**YOUR TASK**
Consider the listing below. Extract exactly the lines from the line containing "When the (101)" to the line containing "We ran HSE06 on the BeSr3N2O(110)", both included.

**DATA LISTING**

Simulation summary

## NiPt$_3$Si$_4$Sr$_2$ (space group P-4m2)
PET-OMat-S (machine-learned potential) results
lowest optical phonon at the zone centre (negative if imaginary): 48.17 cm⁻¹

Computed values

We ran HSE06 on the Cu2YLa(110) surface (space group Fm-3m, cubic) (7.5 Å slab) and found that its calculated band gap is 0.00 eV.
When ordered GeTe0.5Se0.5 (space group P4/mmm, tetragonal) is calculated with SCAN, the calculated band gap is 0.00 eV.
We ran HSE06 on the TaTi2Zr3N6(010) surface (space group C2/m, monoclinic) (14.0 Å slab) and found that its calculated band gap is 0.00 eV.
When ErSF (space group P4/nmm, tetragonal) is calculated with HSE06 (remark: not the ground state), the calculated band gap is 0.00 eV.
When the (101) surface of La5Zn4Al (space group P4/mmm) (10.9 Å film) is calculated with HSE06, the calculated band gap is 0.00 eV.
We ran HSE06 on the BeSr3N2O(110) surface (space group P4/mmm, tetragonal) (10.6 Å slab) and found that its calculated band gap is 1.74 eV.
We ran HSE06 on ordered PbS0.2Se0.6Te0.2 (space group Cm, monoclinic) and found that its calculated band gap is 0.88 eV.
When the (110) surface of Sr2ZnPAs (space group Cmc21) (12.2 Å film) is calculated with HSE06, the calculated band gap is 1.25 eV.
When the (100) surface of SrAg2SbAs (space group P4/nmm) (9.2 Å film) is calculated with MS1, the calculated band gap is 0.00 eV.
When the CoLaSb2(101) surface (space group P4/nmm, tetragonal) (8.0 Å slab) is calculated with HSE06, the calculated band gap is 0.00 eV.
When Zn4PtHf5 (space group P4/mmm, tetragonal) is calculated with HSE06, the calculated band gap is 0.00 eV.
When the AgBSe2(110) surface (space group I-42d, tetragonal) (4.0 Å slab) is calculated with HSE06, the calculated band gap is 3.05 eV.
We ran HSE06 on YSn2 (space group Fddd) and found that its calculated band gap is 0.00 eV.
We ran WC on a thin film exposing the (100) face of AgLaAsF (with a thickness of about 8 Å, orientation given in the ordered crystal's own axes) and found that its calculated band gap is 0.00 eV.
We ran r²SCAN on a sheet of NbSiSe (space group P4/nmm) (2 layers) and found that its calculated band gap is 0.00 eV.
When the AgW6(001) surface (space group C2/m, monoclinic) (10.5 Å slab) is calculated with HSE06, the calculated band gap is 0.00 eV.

**SOLUTION TO THIS PROBLEM**
When the (101) surface of La5Zn4Al (space group P4/mmm) (10.9 Å film) is calculated with HSE06, the calculated band gap is 0.00 eV.
We ran HSE06 on the BeSr3N2O(110) surface (space group P4/mmm, tetragonal) (10.6 Å slab) and found that its calculated band gap is 1.74 eV.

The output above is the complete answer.